## WHAT TO DO
Scan the material and copy out each line where the word "density" occurs.

## MATERIALS PROVIDED
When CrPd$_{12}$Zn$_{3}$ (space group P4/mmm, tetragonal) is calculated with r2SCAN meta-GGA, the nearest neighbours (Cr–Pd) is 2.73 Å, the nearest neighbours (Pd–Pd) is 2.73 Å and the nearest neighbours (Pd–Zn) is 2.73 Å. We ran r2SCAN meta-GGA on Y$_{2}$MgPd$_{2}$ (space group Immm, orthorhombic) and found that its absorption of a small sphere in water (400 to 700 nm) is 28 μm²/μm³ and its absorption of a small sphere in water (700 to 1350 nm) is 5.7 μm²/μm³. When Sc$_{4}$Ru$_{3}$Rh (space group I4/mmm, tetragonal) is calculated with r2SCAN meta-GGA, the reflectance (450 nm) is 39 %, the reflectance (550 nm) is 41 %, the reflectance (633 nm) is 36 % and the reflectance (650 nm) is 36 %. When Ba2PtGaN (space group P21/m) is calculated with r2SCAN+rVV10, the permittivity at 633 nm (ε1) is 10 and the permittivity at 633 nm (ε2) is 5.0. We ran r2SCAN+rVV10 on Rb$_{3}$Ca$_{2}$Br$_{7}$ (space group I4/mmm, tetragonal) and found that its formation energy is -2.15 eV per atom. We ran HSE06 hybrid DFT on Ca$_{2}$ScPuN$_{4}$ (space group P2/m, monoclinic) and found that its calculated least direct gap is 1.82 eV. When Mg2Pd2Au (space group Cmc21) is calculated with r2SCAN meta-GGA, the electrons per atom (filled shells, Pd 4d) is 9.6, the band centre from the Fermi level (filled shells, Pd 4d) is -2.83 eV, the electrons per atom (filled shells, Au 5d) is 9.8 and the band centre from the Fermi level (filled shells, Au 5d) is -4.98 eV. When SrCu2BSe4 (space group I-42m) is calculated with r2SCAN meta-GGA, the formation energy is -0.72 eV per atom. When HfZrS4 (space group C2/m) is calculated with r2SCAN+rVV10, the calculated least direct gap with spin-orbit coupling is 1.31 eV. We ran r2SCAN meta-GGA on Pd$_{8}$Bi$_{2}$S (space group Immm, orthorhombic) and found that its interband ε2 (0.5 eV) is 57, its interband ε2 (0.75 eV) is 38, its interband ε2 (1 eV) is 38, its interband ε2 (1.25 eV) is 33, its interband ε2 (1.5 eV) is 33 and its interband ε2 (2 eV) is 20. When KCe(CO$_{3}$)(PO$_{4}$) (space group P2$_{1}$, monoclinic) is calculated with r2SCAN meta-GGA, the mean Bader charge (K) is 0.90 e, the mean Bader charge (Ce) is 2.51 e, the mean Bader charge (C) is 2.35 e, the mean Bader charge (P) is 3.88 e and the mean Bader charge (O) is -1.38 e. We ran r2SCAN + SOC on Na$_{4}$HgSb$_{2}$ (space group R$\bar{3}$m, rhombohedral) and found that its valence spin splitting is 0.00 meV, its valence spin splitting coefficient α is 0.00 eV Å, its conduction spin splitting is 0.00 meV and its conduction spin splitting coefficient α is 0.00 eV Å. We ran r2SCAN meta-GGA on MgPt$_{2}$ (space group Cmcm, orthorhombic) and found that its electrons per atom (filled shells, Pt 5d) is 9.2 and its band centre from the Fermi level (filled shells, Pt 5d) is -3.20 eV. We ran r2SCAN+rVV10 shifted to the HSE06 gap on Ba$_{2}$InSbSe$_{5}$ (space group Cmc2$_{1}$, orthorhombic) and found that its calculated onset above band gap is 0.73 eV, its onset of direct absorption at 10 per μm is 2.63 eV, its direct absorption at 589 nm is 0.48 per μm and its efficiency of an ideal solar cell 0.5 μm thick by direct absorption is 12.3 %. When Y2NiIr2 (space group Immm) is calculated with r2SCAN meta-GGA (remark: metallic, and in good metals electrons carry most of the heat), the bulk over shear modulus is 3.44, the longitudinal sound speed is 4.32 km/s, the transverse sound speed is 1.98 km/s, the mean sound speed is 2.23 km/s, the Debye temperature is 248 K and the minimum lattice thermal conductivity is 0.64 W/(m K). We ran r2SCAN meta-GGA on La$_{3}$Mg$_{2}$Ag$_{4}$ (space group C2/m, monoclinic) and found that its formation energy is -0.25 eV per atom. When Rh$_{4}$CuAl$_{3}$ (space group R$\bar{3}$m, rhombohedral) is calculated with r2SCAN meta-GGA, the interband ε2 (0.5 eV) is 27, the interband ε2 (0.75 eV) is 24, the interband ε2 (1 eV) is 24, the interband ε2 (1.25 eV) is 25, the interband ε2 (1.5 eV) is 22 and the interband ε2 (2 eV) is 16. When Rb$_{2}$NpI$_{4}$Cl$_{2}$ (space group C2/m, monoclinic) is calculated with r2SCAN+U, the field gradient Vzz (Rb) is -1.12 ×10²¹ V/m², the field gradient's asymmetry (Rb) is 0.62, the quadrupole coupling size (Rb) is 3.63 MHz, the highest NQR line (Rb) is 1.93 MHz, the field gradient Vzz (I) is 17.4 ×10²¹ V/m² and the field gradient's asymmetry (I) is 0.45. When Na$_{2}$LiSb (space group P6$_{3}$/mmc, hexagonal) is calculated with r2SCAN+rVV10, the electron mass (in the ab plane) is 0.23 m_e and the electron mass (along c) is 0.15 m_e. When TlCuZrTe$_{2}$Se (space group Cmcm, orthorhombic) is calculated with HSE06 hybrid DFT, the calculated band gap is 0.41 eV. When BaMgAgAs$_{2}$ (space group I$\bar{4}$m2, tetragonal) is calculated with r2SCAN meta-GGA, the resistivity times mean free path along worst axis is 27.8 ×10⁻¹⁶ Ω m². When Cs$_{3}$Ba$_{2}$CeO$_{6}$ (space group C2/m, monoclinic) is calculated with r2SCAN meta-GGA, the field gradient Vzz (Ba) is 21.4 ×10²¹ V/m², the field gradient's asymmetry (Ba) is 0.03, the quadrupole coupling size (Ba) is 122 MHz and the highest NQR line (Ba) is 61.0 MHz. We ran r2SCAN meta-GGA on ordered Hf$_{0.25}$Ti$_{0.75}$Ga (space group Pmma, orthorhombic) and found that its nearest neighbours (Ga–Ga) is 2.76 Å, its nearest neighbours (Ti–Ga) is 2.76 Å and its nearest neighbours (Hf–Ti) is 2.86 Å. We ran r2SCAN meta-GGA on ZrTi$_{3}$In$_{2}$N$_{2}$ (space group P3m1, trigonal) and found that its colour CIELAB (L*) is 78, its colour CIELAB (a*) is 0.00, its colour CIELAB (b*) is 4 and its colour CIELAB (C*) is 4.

==

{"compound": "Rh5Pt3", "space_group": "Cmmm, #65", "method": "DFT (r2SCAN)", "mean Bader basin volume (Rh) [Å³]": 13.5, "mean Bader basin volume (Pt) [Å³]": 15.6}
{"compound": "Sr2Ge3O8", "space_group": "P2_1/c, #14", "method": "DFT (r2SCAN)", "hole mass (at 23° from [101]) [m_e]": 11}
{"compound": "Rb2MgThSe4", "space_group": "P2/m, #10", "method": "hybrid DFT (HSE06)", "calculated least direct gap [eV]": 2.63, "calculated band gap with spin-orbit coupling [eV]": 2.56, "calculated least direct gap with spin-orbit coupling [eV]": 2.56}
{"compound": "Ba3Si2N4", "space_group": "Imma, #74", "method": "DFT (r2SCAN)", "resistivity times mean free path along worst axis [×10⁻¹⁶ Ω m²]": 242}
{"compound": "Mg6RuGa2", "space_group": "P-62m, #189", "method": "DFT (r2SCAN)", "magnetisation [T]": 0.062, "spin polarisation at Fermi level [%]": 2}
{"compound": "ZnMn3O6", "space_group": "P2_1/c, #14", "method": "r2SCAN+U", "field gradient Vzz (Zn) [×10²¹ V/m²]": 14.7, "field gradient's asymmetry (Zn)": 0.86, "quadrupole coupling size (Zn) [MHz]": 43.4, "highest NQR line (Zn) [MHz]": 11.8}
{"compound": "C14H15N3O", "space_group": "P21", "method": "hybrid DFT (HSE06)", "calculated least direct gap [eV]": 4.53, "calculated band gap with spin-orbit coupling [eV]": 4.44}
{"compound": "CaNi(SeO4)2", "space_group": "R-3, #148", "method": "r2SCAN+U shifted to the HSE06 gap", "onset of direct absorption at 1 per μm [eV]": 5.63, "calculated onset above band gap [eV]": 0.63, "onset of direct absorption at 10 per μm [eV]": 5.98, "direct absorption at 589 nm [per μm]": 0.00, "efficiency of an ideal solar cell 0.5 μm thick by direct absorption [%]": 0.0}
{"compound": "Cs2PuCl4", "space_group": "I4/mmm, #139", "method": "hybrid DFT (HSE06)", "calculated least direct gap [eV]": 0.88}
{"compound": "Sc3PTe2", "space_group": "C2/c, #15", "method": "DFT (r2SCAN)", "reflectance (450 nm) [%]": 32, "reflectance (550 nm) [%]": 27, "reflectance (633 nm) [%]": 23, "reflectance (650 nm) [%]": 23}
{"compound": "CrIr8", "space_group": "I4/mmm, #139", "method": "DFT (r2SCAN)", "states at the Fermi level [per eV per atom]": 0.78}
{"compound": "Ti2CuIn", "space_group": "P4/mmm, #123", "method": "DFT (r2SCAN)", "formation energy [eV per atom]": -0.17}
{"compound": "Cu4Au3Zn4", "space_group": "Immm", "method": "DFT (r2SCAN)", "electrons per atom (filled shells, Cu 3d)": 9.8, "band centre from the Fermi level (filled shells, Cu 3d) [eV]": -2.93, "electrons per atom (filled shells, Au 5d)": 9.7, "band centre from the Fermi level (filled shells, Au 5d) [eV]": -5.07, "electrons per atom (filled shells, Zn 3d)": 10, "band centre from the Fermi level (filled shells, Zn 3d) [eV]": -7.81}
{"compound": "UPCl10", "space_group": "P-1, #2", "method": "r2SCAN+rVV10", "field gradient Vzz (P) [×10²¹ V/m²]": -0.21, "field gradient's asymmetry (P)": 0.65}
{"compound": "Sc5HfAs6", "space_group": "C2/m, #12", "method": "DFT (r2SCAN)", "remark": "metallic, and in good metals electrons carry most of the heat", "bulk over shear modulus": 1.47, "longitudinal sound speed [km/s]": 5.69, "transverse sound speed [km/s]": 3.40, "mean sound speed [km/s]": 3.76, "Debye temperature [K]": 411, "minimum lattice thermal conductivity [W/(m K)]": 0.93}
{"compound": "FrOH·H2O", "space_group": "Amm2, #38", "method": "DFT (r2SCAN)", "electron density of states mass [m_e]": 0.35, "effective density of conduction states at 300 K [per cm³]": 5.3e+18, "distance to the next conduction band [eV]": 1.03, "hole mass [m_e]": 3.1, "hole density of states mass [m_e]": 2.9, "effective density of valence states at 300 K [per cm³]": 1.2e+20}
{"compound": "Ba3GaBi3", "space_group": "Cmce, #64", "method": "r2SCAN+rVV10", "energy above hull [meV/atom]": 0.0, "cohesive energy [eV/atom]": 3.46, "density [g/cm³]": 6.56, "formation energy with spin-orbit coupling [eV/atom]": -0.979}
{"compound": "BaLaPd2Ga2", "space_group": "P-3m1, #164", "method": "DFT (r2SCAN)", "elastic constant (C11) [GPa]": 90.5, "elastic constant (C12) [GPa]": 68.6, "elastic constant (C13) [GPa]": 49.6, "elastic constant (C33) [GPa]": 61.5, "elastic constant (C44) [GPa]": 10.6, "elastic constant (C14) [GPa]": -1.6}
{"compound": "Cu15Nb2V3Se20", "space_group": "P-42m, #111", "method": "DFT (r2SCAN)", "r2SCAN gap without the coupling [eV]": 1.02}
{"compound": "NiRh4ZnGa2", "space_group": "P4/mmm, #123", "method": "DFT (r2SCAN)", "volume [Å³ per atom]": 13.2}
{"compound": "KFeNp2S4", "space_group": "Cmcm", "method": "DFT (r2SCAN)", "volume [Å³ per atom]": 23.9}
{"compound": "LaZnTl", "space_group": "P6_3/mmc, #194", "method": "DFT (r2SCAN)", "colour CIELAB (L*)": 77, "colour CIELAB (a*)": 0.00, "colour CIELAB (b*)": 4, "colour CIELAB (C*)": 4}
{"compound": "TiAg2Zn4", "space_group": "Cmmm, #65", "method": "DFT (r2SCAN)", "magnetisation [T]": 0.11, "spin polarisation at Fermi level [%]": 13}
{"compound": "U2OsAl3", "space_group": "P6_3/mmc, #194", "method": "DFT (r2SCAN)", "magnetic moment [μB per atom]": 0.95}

## THE COMPLETED TASK
{"compound": "FrOH·H2O", "space_group": "Amm2, #38", "method": "DFT (r2SCAN)", "electron density of states mass [m_e]": 0.35, "effective density of conduction states at 300 K [per cm³]": 5.3e+18, "distance to the next conduction band [eV]": 1.03, "hole mass [m_e]": 3.1, "hole density of states mass [m_e]": 2.9, "effective density of valence states at 300 K [per cm³]": 1.2e+20}
{"compound": "Ba3GaBi3", "space_group": "Cmce, #64", "method": "r2SCAN+rVV10", "energy above hull [meV/atom]": 0.0, "cohesive energy [eV/atom]": 3.46, "density [g/cm³]": 6.56, "formation energy with spin-orbit coupling [eV/atom]": -0.979}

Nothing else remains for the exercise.